PROMPT: Set every entry down again exactly, omitting none.

RAW DATA:
DFT results

1. Sc-Ga-Al compound ScGaAl (space group Pmma): r2SCAN+SOC N(E) within ~0.2 eV of E_F 0.364 states/eV per atom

## MgZnO2 in P-4m2
DFT-r2SCAN results
ΔE<sub>f</sub>: -2.28 eV/atom

## SrCaTiZrO<sub>6</sub> in F-43m
DFT-PBE results
ΔE<sub>f</sub>: -3.17 eV/atom

## In<sub>4</sub>PAs<sub>3</sub> in I-42m
DFT-PBE results
ΔE<sub>f</sub>: -0.24 eV/atom

## MgSc2ZrO6 in P21/c
DFT-PBE results
remark: doubtful: it includes the strain energy of another functional's geometry
ΔE<sub>f</sub>: -3.21 eV/atom

## TaReS<sub>4</sub> in P-6m2
rev-vdW-DF2 results
ΔE<sub>f</sub>: -0.82 eV/atom

## In<sub>3</sub>Al<sub>3</sub>N<sub>4</sub>As<sub>2</sub> in P3m1
MACE-MPA-0 (machine-learned potential) results
ΔE<sub>f</sub>: -0.28 eV/atom

## TaMoN2 in P-3m1
PET-OMat-S (machine-learned potential) results
ΔE<sub>f</sub>: -0.76 eV/atom

## YZn<sub>3</sub>PAs<sub>2</sub> in P-6m2
DFT (LDA) results
ΔE<sub>f</sub>: -0.30 eV/atom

RESULT OF THE EXERCISE:
DFT results

1. Sc-Ga-Al compound ScGaAl (space group Pmma): r2SCAN+SOC N(E) within ~0.2 eV of E_F 0.364 states/eV per atom

## MgZnO2 in P-4m2
DFT-r2SCAN results
ΔE<sub>f</sub>: -2.28 eV/atom

## SrCaTiZrO<sub>6</sub> in F-43m
DFT-PBE results
ΔE<sub>f</sub>: -3.17 eV/atom

## In<sub>4</sub>PAs<sub>3</sub> in I-42m
DFT-PBE results
ΔE<sub>f</sub>: -0.24 eV/atom

## MgSc2ZrO6 in P21/c
DFT-PBE results
remark: doubtful: it includes the strain energy of another functional's geometry
ΔE<sub>f</sub>: -3.21 eV/atom

## TaReS<sub>4</sub> in P-6m2
rev-vdW-DF2 results
ΔE<sub>f</sub>: -0.82 eV/atom

## In<sub>3</sub>Al<sub>3</sub>N<sub>4</sub>As<sub>2</sub> in P3m1
MACE-MPA-0 (machine-learned potential) results
ΔE<sub>f</sub>: -0.28 eV/atom

## TaMoN2 in P-3m1
PET-OMat-S (machine-learned potential) results
ΔE<sub>f</sub>: -0.76 eV/atom

## YZn<sub>3</sub>PAs<sub>2</sub> in P-6m2
DFT (LDA) results
ΔE<sub>f</sub>: -0.30 eV/atom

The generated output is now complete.